- TASK GOAL
From the material below, copy out each line with the word "energy" in it.

- EXERCISE INPUT
Learned estimates of DFT results (not calculations):

Crystal  Symmetry  Case  Method  Remark  Result
KCdAsO4  No. 62  -  ML-r2SCAN  -  shear modulus μ 28.5 GPa
Ag (100) contact to single-layer α-In2Se3 (octahedral In down)  -  -  ML-r2SCAN+rVV10  -  rigid work of separation 0.91 J m-2
La5Te2 (151) surface  No. 63  -  ML-r2SCAN+rVV10  -  work function φ 2.92 eV
NaY3GeS7  No. 173  -  ML-r2SCAN  -  ε_inf 6.36
ScHfInAl (001) surface  No. 99  -  ML-RPBE  -  DFT (RPBE) adsorption energy for H* -0.70 eV
amorphous Sb33Zn11Te56  -  -  ML-r2SCAN+rVV10  a learned potential made the glass  gravimetric density 5.75 g cm⁻³
BaIn2O4  No. 14  indium-on-barium antisite (In_{Ba})  ML-HSE06  further charges may be stable  (+1/0) donor level above the valence band 2.73 eV
Ca3Bi2 (tricalcium dibismuthide)  No. 164  -  ML-r2SCAN and r2SCAN+rVV10  -  static relative permittivity 17.2
a-Nb0.63Ti0.22Ge0.15O2.315  -  -  ML-r2SCAN+rVV10  a learned potential made the glass  modulus of elasticity in tension 74 GPa
Sr3Ca3Zn7Ir2  No. 6  -  ML-r2SCAN  -  predicted E_gap 0.00 eV
Nb (110) contact to single-layer ZrS3  -  -  ML-r2SCAN+rVV10 with HSE06 band edges  this method failed a lab check  barrier height Φ_Bn -0.04 eV
a-SiTiOxNy (Si:Ti = 86:14, O:N = 88:12)  -  -  an ML model of a learned potential  -  specific mass 2.42 g cm⁻³
Ca4Nb2O9  No. 2  -  ML-r2SCAN  without LO-TO splitting  top zone-centre optical mode 823 1/cm
Mo0.7Si0.3 metallic glass  -  -  ML-r2SCAN  a learned potential made the glass  energy of formation -0.05 eV per atom
α-Ga2O3 (0001)/Ti5Si3 interface  -  -  ML-r2SCAN  -  interface energy per unit area -2.90 J m-2
Ta (tantalum metal)  No. 194  Ni in dilute solid solution  ML-r2SCAN  -  heat of solution with respect to the pure elemental solute 0.14 eV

- ANSWER AREA
ScHfInAl (001) surface  No. 99  -  ML-RPBE  -  DFT (RPBE) adsorption energy for H* -0.70 eV
Mo0.7Si0.3 metallic glass  -  -  ML-r2SCAN  a learned potential made the glass  energy of formation -0.05 eV per atom
α-Ga2O3 (0001)/Ti5Si3 interface  -  -  ML-r2SCAN  -  interface energy per unit area -2.90 J m-2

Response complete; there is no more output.